## Exercise brief
Every line of the records below from the line with "Hf3Pb (R3m), relaxed" up to and including the line with "Hf3Tl (R3m), relaxed" must be reproduced exactly, and no line outside that range.

## Data extract
BEGIN

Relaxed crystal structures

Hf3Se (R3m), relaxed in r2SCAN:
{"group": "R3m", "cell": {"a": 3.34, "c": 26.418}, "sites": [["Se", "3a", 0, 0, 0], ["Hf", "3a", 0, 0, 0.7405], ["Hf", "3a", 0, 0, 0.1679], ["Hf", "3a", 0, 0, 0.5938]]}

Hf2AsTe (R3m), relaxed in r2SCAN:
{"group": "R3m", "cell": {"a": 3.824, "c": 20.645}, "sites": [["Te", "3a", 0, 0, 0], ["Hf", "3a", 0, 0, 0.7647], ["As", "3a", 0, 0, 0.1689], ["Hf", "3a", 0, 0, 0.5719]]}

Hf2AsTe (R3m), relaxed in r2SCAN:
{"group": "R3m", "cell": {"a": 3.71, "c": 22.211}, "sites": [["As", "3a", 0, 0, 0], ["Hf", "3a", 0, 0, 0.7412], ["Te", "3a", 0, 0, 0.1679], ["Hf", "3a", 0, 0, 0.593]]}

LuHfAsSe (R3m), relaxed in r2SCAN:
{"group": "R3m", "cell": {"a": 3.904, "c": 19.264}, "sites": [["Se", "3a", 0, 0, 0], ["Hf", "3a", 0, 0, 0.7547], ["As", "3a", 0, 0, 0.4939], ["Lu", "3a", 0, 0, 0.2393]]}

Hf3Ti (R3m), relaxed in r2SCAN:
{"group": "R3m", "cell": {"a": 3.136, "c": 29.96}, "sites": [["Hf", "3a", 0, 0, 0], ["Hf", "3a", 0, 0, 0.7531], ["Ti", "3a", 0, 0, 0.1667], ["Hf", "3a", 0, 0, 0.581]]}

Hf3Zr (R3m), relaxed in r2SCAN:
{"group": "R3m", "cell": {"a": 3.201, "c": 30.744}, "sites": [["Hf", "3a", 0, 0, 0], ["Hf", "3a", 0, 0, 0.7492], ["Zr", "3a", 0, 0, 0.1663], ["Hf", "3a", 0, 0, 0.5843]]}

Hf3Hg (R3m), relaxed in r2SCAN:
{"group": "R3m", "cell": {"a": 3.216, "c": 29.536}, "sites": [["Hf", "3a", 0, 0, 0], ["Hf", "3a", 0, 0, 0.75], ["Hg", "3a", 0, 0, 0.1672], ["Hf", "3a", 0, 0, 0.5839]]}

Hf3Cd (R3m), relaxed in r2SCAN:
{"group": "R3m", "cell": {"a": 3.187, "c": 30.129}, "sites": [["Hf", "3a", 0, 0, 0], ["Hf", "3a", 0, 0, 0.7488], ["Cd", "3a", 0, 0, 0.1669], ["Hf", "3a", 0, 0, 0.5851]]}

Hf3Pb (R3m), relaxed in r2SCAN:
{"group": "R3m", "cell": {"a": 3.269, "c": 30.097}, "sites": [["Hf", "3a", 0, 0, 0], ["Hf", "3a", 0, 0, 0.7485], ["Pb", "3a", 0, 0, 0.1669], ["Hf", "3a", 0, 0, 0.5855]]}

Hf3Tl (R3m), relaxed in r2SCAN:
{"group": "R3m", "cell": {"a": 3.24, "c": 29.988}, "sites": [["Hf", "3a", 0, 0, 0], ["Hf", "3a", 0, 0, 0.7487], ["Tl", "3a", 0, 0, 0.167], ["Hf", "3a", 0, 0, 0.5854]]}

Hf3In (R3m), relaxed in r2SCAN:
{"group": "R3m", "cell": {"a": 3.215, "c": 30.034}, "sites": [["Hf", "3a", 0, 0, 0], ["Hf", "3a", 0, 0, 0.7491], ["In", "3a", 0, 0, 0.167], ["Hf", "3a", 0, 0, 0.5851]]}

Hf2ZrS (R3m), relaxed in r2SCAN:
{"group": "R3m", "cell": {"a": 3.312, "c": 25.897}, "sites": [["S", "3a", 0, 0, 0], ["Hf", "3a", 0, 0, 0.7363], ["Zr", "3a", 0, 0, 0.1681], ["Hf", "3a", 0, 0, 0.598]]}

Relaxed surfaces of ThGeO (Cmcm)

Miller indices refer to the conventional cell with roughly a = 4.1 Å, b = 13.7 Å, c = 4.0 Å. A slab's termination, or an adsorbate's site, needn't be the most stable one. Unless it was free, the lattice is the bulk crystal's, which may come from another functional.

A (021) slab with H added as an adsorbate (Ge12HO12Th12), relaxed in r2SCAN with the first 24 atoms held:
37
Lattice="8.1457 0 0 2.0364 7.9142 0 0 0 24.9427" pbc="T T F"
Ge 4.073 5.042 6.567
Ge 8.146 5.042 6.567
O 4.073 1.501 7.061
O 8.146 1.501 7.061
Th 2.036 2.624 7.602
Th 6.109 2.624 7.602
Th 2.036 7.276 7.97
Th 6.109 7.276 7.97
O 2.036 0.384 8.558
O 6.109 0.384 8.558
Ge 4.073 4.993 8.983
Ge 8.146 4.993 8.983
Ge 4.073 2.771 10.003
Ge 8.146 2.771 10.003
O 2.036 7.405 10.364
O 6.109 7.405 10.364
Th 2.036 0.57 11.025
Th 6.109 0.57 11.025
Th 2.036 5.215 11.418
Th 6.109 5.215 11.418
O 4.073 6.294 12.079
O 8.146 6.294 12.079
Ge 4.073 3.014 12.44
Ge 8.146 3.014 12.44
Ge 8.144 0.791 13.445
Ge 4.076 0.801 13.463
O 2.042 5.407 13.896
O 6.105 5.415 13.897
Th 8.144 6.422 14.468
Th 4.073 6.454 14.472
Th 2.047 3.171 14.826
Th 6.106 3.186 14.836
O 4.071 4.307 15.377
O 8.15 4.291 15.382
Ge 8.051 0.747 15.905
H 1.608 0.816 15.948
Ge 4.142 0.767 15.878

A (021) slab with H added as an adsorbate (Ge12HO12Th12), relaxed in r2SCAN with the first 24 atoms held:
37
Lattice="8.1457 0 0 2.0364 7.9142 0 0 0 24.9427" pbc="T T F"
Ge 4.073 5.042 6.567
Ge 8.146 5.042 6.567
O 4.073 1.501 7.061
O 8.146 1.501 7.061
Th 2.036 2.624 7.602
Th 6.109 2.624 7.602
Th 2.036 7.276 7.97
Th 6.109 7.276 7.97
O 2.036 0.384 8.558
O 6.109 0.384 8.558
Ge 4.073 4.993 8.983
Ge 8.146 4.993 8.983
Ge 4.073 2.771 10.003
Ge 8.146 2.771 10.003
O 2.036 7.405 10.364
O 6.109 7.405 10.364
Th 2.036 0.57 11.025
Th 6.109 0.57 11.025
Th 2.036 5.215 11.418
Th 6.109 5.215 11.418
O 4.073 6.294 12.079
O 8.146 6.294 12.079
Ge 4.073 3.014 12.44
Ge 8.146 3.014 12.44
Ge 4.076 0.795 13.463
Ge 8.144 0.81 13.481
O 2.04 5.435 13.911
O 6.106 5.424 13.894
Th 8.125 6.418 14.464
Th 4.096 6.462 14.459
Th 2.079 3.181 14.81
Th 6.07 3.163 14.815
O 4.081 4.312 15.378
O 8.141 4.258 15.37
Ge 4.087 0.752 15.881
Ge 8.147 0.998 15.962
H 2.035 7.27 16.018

END

## Task result
Hf3Pb (R3m), relaxed in r2SCAN:
{"group": "R3m", "cell": {"a": 3.269, "c": 30.097}, "sites": [["Hf", "3a", 0, 0, 0], ["Hf", "3a", 0, 0, 0.7485], ["Pb", "3a", 0, 0, 0.1669], ["Hf", "3a", 0, 0, 0.5855]]}

Hf3Tl (R3m), relaxed in r2SCAN:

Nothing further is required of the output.